▶ _YOUR GOAL_
Find the line containing "Ba -6.633 -0.276 9.549" in the entries below. Restate it and each line after it, word for word, up to and including the line containing "P 0.763 -8.08 14.056".

Stored items:
Relaxed structures: Fdd2 Ba3P4(010) on R-3m NaErS2(0001)

3 cells of Ba3P4(010) on 10 of NaErS2(0001), with [101] along [1-210]; the film is strained by +1.6% and −5.0% in the plane and +1.6% along its normal. The learned potential PET-MAD placed the film on the substrate, for up to three pairs of terminations. DFT then relaxed up to 6 Å on each side of the interface, with the rest of the substrate held and the rest of the film rigid, and the same atoms of each slab alone.

The interface (45 Ba, 30 Er, 30 Na, 60 P and 60 S atoms), relaxed in r2SCAN+rVV10:
225
Lattice="-7.828 0 0 1.957 -16.948 0 0 0 56" pbc="T T F"
Na -3.941 -13.574 6.853
Na -5.898 -10.184 6.853
Na -0.027 -6.795 6.853
Na -1.984 -3.405 6.853
Na -3.941 -0.015 6.853
S -1.964 -14.692 8.218
S -3.921 -11.302 8.218
S -5.878 -7.913 8.218
S -0.007 -4.523 8.218
S -1.964 -1.134 8.218
S -5.87 -14.686 8.273
S 0.001 -11.296 8.273
S -1.956 -7.907 8.273
S -3.913 -4.517 8.273
S -5.87 -1.127 8.273
Er -3.937 -15.83 9.803
Er 0.014 -15.812 9.753
Er -5.894 -12.44 9.803
Er -1.943 -12.422 9.753
Er -0.023 -9.05 9.803
Er -3.9 -9.033 9.753
Er -1.98 -5.661 9.803
Er -5.857 -5.643 9.753
Er -3.937 -2.271 9.803
Er 0.014 -2.253 9.753
S -1.94 -16.936 11.305
S -0.02 -13.569 11.309
S -3.897 -13.546 11.305
S -5.854 -10.157 11.305
S -1.977 -10.179 11.309
S -3.934 -6.789 11.309
S 0.017 -6.767 11.305
S -5.891 -3.4 11.309
S -1.94 -3.377 11.305
S -0.02 -0.01 11.309
Na -5.871 -14.688 13.088
Na -1.957 -14.688 13.088
Na -3.914 -11.299 13.088
Na 0 -11.299 13.088
Na -5.871 -7.909 13.088
Na -1.957 -7.909 13.088
Na -3.914 -4.519 13.088
Na 0 -4.519 13.088
Na -5.871 -1.13 13.088
Na -1.957 -1.13 13.088
S -3.914 -15.818 14.864
S 0 -15.818 14.864
S -5.871 -12.429 14.864
S -1.957 -12.429 14.864
S -3.914 -9.039 14.864
S 0 -9.039 14.864
S -5.871 -5.649 14.864
S -1.957 -5.649 14.864
S -3.914 -2.26 14.864
S 0 -2.26 14.864
Er -3.914 -13.558 16.361
Er 0 -13.558 16.361
Er -5.871 -10.169 16.361
Er -1.957 -10.169 16.361
Er -3.914 -6.779 16.361
Er 0 -6.779 16.361
Er -5.871 -3.39 16.361
Er -1.957 -3.39 16.361
Er -3.914 0 16.361
Er 0 0 16.361
S -5.871 -14.688 17.858
S -1.957 -14.688 17.858
S -3.914 -11.299 17.858
S 0 -11.299 17.858
S -5.871 -7.909 17.858
S -1.957 -7.909 17.858
S -3.914 -4.519 17.858
S 0 -4.519 17.858
S -5.871 -1.13 17.858
S -1.957 -1.13 17.858
Na -3.914 -15.818 19.633
Na 0 -15.818 19.633
Na -5.871 -12.429 19.633
Na -1.957 -12.429 19.633
Na -3.914 -9.039 19.633
Na 0 -9.039 19.633
Na -5.871 -5.649 19.633
Na -1.957 -5.649 19.633
Na -3.914 -2.26 19.633
Na 0 -2.26 19.633
S -1.936 -3.391 21.335
S -5.847 -16.909 21.39
S -1.961 -16.927 21.374
S -3.934 -6.817 21.385
S 0.029 -6.81 21.417
S -5.864 -3.388 21.354
S -3.929 -13.513 21.48
S 0.023 -13.509 21.476
S -1.957 -10.218 21.522
S -5.878 -10.195 21.574
Er -3.889 -4.521 22.791
Er -1.936 -1.13 22.84
Er -1.953 -14.679 22.908
Er -1.964 -7.889 22.899
Er 0.011 -4.504 22.878
Er -5.866 -1.132 22.881
Er -5.86 -14.703 22.958
Er -5.857 -7.882 22.967
Er -3.898 -11.313 23.082
Er -0.022 -11.319 23.064
S -0.016 -15.861 24.328
S -1.957 -5.63 24.299
S -3.888 -2.282 24.313
S 0.003 -2.25 24.299
S -3.865 -15.849 24.43
S -5.821 -5.566 24.431
S -3.891 -8.97 24.457
S -0.039 -8.954 24.536
S -5.889 -12.488 24.595
S -1.954 -12.5 24.579
Na -3.802 -0.163 25.883
Na -5.863 -9.927 26.089
Na 0.08 -6.452 26.071
Na -3.836 -4.273 26.112
Na 0.043 -13.937 26.204
Ba -4.013 -13.966 26.995
Ba -2.113 -8.832 27.131
Ba 0.028 -2.72 27.312
P 1.676 -16.468 27.74
P -1.994 -5.282 27.856
P -4.177 -10.984 27.955
P -1.077 -14.051 28.921
P 0.923 -8.392 28.863
P -4.779 -2.781 28.885
P 1.135 -14.777 29.03
P -4.755 -9.199 29.111
P -2.619 -3.563 29.144
Ba -4.623 -6.032 29.351
Ba 1.101 -11.65 29.486
Ba -2.721 -0.322 29.467
P -0.674 -9.141 30.247
P -2.613 -14.83 30.334
P -6.39 -3.526 30.263
Ba -6.671 -0.272 30.549
Ba -2.756 -11.629 30.633
Ba -0.729 -5.951 30.615
Ba 0.045 -14.441 32.187
Ba -5.84 -8.779 32.175
Ba -3.844 -3.154 32.189
P -5.469 -12.067 32.416
P -3.497 -6.424 32.395
P -1.532 -0.77 32.395
P -5.845 -16.84 33.67
P -3.888 -11.191 33.67
P -1.931 -5.542 33.67
Ba -3.887 -14.405 33.761
P -1.745 -12.049 33.785
Ba -1.93 -8.756 33.761
P 0.212 -6.4 33.785
Ba 0.027 -3.107 33.761
P -5.659 -0.751 33.785
P -1.206 -13.729 35.144
P 0.751 -8.079 35.144
P -5.12 -2.43 35.144
Ba 1.082 -11.462 35.293
Ba -4.789 -5.813 35.293
Ba -2.832 -0.163 35.293
Ba -2.829 -11.459 36.84
Ba -0.872 -5.81 36.84
Ba -6.743 -0.161 36.84
P -5.121 -13.729 36.985
P -3.164 -8.08 36.985
P -1.207 -2.43 36.985
P -5.659 -12.047 38.34
P -3.702 -6.398 38.34
P -1.745 -0.749 38.34
Ba 0.027 -14.407 38.373
Ba -5.844 -8.758 38.373
Ba -3.887 -3.109 38.373
P -1.932 -16.848 38.462
P 0.026 -11.198 38.462
P -5.846 -5.549 38.462
P -1.529 -12.04 39.772
P 0.428 -6.391 39.772
P -5.443 -0.742 39.772
Ba -3.75 -14.4 39.889
Ba -1.793 -8.751 39.889
Ba 0.164 -3.102 39.889
Ba 1.148 -11.574 41.495
Ba -4.723 -5.925 41.495
Ba -2.766 -0.276 41.495
P 1.409 -14.863 41.618
P -4.462 -9.214 41.618
P -2.505 -3.564 41.618
P -4.866 -14.016 42.927
P -2.909 -8.366 42.927
P -0.952 -2.717 42.927
P -2.724 -14.874 43.042
Ba -2.909 -11.581 43.017
P -0.767 -9.225 43.042
Ba -0.952 -5.931 43.017
P -6.638 -3.575 43.042
Ba -6.823 -0.282 43.017
P -2.19 -16.542 44.405
P -0.233 -10.893 44.405
P -6.104 -5.243 44.405
Ba 0.119 -14.285 44.577
Ba -5.752 -8.635 44.577
Ba -3.795 -2.986 44.577
Ba -3.825 -14.192 46.09
Ba -1.868 -8.543 46.09
Ba 0.088 -2.893 46.09
P 1.774 -16.494 46.349
P -4.097 -10.845 46.349
P -2.14 -5.196 46.349
Ba 0.877 -11.471 47.397
Ba -4.994 -5.821 47.397
Ba -3.037 -0.172 47.397
P -0.974 -14.005 47.726
P -6.845 -8.356 47.726
P -4.888 -2.707 47.726
P 1.18 -14.82 47.763
P -4.691 -9.171 47.763
P -2.734 -3.522 47.763
P -2.547 -14.807 49.027
P -0.59 -9.158 49.027
P -6.461 -3.508 49.027
Ba -2.717 -11.488 49.143
Ba -0.76 -5.839 49.143
Ba -6.631 -0.19 49.143

The strained slab of Fdd2 Ba3P4(010) alone (45 Ba and 60 P atoms), relaxed in r2SCAN+rVV10:
105
Lattice="-7.828 0 0 1.957 -16.948 0 0 0 34.56" pbc="T T F"
Ba -3.849 -14.123 6.458
Ba -1.892 -8.474 6.459
Ba 0.065 -2.825 6.458
P 1.852 -16.52 6.667
P -4.019 -10.871 6.667
P -2.062 -5.221 6.667
P -0.912 -14.003 7.95
P 1.234 -14.884 8.037
P -4.638 -9.234 8.037
P -6.783 -8.354 7.951
P -2.681 -3.585 8.037
P -4.826 -2.705 7.95
Ba 1.184 -11.61 8.185
Ba -4.687 -5.961 8.185
Ba -2.73 -0.311 8.184
P -2.51 -14.832 9.278
P -0.554 -9.182 9.278
P -6.424 -3.533 9.278
Ba -2.72 -11.574 9.549
Ba -0.763 -5.925 9.549
Ba -6.633 -0.276 9.549
Ba 0.108 -14.435 11.115
Ba -5.763 -8.786 11.116
Ba -3.806 -3.136 11.115
P -5.442 -12.069 11.299
P -3.485 -6.42 11.299
P -1.528 -0.771 11.299
P -5.833 -16.84 12.582
P -3.876 -11.191 12.582
P -1.919 -5.542 12.582
Ba -3.876 -14.406 12.673
P -1.734 -12.05 12.697
Ba -1.919 -8.756 12.673
P 0.223 -6.4 12.697
Ba 0.038 -3.107 12.673
P -5.648 -0.751 12.697
P -1.194 -13.729 14.056
P 0.763 -8.08 14.056
P -5.108 -2.43 14.056
Ba 1.094 -11.462 14.205
Ba -4.777 -5.813 14.205
Ba -2.82 -0.164 14.205
Ba -2.818 -11.46 15.752
Ba -0.861 -5.81 15.752
Ba -6.732 -0.161 15.752
P -5.109 -13.729 15.896
P -3.152 -8.08 15.896
P -1.195 -2.431 15.896
Ba 0.039 -14.408 17.285
P -5.647 -12.048 17.252
Ba -5.832 -8.758 17.285
P -3.69 -6.398 17.252
Ba -3.875 -3.109 17.285
P -1.733 -0.749 17.252
P -1.92 -16.848 17.373
P 0.037 -11.198 17.373
P -5.834 -5.549 17.373
P -1.517 -12.04 18.684
P 0.439 -6.391 18.684
P -5.431 -0.742 18.684
Ba -3.738 -14.401 18.801
Ba -1.781 -8.751 18.801
Ba 0.176 -3.102 18.801
Ba 1.16 -11.575 20.407
Ba -4.711 -5.925 20.407
Ba -2.754 -0.276 20.407
P 1.42 -14.863 20.53
P -4.451 -9.214 20.53
P -2.494 -3.564 20.53
P -4.855 -14.016 21.839
P -2.898 -8.367 21.839
P -0.941 -2.717 21.839
Ba -2.897 -11.581 21.929
Ba -0.94 -5.932 21.929
Ba -6.811 -0.282 21.929
P -2.712 -14.874 21.954
P -0.755 -9.225 21.954
P -6.626 -3.576 21.954
P -2.178 -16.542 23.317
P -0.221 -10.893 23.317
P -6.092 -5.243 23.317
Ba 0.131 -14.285 23.489
Ba -5.74 -8.636 23.489
Ba -3.783 -2.986 23.489
Ba -3.814 -14.192 25.002
Ba -1.857 -8.543 25.002
Ba 0.1 -2.893 25.002
P 1.786 -16.494 25.261
P -4.085 -10.845 25.261
P -2.128 -5.196 25.261
Ba 0.888 -11.471 26.309
Ba -4.983 -5.822 26.309
Ba -3.026 -0.172 26.309
P -0.962 -14.006 26.638
P -6.833 -8.356 26.638
P -4.876 -2.707 26.638
P 1.192 -14.821 26.674
P -4.68 -9.171 26.674
P -2.723 -3.522 26.674
P -2.536 -14.807 27.939
P -0.579 -9.158 27.939
P -6.45 -3.509 27.939
Ba -2.705 -11.489 28.055
Ba -0.748 -5.839 28.055
Ba -6.619 -0.19 28.055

▶ _RESPONSE BELOW_
Ba -6.633 -0.276 9.549
Ba 0.108 -14.435 11.115
Ba -5.763 -8.786 11.116
Ba -3.806 -3.136 11.115
P -5.442 -12.069 11.299
P -3.485 -6.42 11.299
P -1.528 -0.771 11.299
P -5.833 -16.84 12.582
P -3.876 -11.191 12.582
P -1.919 -5.542 12.582
Ba -3.876 -14.406 12.673
P -1.734 -12.05 12.697
Ba -1.919 -8.756 12.673
P 0.223 -6.4 12.697
Ba 0.038 -3.107 12.673
P -5.648 -0.751 12.697
P -1.194 -13.729 14.056
P 0.763 -8.08 14.056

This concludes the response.